Try it>
Copy out all lines in the data below containing the string "rearrangement".

Collected data entries
^^^^^^^^^^^^^^^^

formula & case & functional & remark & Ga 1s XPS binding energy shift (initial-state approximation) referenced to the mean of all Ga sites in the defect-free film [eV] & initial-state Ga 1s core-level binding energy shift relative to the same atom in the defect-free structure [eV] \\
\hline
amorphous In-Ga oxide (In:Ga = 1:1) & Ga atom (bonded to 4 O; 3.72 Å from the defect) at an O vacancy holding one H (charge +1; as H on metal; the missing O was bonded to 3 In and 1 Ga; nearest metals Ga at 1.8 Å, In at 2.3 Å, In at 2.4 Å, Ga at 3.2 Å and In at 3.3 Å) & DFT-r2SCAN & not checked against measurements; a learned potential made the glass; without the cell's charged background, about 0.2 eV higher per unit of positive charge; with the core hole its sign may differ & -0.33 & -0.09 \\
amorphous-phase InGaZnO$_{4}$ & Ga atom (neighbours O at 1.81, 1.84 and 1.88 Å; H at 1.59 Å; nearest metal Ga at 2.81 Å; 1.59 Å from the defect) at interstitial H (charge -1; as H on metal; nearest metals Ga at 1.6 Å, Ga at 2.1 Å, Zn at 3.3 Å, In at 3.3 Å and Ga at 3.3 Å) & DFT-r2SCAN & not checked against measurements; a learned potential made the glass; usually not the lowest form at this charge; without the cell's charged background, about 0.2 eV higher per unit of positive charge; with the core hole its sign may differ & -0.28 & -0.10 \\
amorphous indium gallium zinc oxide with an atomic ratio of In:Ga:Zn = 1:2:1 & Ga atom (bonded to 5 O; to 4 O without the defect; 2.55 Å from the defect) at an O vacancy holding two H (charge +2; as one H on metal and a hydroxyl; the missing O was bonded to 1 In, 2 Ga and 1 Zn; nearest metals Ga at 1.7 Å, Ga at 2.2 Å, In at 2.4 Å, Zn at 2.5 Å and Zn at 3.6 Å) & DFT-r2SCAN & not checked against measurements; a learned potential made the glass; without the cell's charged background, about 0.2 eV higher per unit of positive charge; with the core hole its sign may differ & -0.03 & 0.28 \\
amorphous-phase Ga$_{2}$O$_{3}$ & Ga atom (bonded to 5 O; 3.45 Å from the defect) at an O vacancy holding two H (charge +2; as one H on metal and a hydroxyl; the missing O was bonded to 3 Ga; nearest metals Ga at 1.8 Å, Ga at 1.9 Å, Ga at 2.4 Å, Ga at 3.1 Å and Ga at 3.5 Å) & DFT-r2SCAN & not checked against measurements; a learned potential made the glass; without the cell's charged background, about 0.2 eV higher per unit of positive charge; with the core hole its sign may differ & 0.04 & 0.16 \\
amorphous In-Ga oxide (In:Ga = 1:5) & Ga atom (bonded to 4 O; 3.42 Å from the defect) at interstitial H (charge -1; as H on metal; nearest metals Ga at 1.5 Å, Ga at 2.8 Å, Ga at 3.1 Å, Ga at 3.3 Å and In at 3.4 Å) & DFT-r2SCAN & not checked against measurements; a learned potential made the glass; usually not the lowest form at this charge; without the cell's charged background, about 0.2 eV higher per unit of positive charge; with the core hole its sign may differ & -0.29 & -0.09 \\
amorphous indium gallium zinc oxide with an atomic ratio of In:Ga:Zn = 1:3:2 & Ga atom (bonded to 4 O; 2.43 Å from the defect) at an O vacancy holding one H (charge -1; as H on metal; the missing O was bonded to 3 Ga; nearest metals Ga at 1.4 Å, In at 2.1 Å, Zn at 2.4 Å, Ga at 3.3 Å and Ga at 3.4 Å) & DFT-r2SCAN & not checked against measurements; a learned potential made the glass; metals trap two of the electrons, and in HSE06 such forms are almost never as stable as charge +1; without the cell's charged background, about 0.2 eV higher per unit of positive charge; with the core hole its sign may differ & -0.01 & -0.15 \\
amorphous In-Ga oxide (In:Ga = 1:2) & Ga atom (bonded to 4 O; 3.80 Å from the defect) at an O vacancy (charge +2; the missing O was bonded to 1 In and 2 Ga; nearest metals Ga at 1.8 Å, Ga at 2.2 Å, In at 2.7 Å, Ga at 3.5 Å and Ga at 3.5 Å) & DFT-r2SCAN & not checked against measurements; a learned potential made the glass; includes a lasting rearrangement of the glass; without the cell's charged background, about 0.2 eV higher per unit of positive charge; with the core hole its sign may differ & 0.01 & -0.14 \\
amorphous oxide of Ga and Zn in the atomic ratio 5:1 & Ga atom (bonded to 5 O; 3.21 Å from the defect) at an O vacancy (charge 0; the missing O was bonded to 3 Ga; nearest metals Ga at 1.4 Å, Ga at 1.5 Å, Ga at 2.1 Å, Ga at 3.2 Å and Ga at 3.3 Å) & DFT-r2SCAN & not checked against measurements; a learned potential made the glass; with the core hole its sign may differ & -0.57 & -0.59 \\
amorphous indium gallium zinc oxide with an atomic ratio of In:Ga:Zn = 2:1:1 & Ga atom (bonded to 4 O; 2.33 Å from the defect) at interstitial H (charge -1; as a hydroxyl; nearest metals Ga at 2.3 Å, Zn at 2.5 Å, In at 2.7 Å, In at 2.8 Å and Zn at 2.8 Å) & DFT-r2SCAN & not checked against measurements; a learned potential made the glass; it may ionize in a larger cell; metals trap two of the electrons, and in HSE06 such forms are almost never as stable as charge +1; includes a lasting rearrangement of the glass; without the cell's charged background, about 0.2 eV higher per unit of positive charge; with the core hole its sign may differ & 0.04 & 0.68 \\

^^^^^^^^^^^^^^^^

Solution to the exercise>
amorphous In-Ga oxide (In:Ga = 1:2) & Ga atom (bonded to 4 O; 3.80 Å from the defect) at an O vacancy (charge +2; the missing O was bonded to 1 In and 2 Ga; nearest metals Ga at 1.8 Å, Ga at 2.2 Å, In at 2.7 Å, Ga at 3.5 Å and Ga at 3.5 Å) & DFT-r2SCAN & not checked against measurements; a learned potential made the glass; includes a lasting rearrangement of the glass; without the cell's charged background, about 0.2 eV higher per unit of positive charge; with the core hole its sign may differ & 0.01 & -0.14 \\
amorphous indium gallium zinc oxide with an atomic ratio of In:Ga:Zn = 2:1:1 & Ga atom (bonded to 4 O; 2.33 Å from the defect) at interstitial H (charge -1; as a hydroxyl; nearest metals Ga at 2.3 Å, Zn at 2.5 Å, In at 2.7 Å, In at 2.8 Å and Zn at 2.8 Å) & DFT-r2SCAN & not checked against measurements; a learned potential made the glass; it may ionize in a larger cell; metals trap two of the electrons, and in HSE06 such forms are almost never as stable as charge +1; includes a lasting rearrangement of the glass; without the cell's charged background, about 0.2 eV higher per unit of positive charge; with the core hole its sign may differ & 0.04 & 0.68 \\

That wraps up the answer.